Print the records below exactly as they appear.

——————

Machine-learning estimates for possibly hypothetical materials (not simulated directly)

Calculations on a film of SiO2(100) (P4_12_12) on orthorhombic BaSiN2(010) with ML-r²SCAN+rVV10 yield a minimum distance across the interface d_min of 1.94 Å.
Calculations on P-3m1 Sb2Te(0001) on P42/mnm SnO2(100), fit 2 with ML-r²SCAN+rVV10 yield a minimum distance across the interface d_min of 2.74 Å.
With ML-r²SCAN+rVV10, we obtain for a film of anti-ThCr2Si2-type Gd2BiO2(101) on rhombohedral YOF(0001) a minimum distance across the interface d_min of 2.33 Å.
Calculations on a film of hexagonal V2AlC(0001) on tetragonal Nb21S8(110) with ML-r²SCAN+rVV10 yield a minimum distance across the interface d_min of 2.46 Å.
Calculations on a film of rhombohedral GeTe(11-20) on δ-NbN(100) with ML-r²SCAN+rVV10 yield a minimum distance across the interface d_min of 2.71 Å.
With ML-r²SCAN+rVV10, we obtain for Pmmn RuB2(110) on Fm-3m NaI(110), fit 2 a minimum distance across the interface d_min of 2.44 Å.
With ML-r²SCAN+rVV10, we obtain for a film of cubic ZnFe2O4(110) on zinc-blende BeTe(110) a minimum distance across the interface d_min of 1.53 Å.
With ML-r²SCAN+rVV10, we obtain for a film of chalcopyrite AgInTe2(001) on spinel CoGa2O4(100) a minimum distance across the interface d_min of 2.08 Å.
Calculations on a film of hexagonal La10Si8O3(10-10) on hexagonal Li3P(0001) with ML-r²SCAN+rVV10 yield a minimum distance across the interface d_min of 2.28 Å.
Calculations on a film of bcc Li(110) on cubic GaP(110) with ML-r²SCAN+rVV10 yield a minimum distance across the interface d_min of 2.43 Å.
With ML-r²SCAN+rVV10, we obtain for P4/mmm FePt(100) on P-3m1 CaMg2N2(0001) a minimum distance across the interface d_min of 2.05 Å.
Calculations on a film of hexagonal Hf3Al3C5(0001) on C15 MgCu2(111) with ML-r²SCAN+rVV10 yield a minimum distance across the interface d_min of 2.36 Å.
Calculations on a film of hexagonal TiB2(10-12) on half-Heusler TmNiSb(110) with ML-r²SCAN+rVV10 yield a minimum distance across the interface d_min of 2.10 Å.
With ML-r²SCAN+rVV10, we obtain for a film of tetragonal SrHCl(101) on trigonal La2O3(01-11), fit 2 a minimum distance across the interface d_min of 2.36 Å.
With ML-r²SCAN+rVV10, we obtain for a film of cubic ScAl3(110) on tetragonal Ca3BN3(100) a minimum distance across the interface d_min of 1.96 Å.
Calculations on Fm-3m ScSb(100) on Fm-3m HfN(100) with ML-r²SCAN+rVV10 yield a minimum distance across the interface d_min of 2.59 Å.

——————

→ Written answer:
Machine-learning estimates for possibly hypothetical materials (not simulated directly)

Calculations on a film of SiO2(100) (P4_12_12) on orthorhombic BaSiN2(010) with ML-r²SCAN+rVV10 yield a minimum distance across the interface d_min of 1.94 Å.
Calculations on P-3m1 Sb2Te(0001) on P42/mnm SnO2(100), fit 2 with ML-r²SCAN+rVV10 yield a minimum distance across the interface d_min of 2.74 Å.
With ML-r²SCAN+rVV10, we obtain for a film of anti-ThCr2Si2-type Gd2BiO2(101) on rhombohedral YOF(0001) a minimum distance across the interface d_min of 2.33 Å.
Calculations on a film of hexagonal V2AlC(0001) on tetragonal Nb21S8(110) with ML-r²SCAN+rVV10 yield a minimum distance across the interface d_min of 2.46 Å.
Calculations on a film of rhombohedral GeTe(11-20) on δ-NbN(100) with ML-r²SCAN+rVV10 yield a minimum distance across the interface d_min of 2.71 Å.
With ML-r²SCAN+rVV10, we obtain for Pmmn RuB2(110) on Fm-3m NaI(110), fit 2 a minimum distance across the interface d_min of 2.44 Å.
With ML-r²SCAN+rVV10, we obtain for a film of cubic ZnFe2O4(110) on zinc-blende BeTe(110) a minimum distance across the interface d_min of 1.53 Å.
With ML-r²SCAN+rVV10, we obtain for a film of chalcopyrite AgInTe2(001) on spinel CoGa2O4(100) a minimum distance across the interface d_min of 2.08 Å.
Calculations on a film of hexagonal La10Si8O3(10-10) on hexagonal Li3P(0001) with ML-r²SCAN+rVV10 yield a minimum distance across the interface d_min of 2.28 Å.
Calculations on a film of bcc Li(110) on cubic GaP(110) with ML-r²SCAN+rVV10 yield a minimum distance across the interface d_min of 2.43 Å.
With ML-r²SCAN+rVV10, we obtain for P4/mmm FePt(100) on P-3m1 CaMg2N2(0001) a minimum distance across the interface d_min of 2.05 Å.
Calculations on a film of hexagonal Hf3Al3C5(0001) on C15 MgCu2(111) with ML-r²SCAN+rVV10 yield a minimum distance across the interface d_min of 2.36 Å.
Calculations on a film of hexagonal TiB2(10-12) on half-Heusler TmNiSb(110) with ML-r²SCAN+rVV10 yield a minimum distance across the interface d_min of 2.10 Å.
With ML-r²SCAN+rVV10, we obtain for a film of tetragonal SrHCl(101) on trigonal La2O3(01-11), fit 2 a minimum distance across the interface d_min of 2.36 Å.
With ML-r²SCAN+rVV10, we obtain for a film of cubic ScAl3(110) on tetragonal Ca3BN3(100) a minimum distance across the interface d_min of 1.96 Å.
Calculations on Fm-3m ScSb(100) on Fm-3m HfN(100) with ML-r²SCAN+rVV10 yield a minimum distance across the interface d_min of 2.59 Å.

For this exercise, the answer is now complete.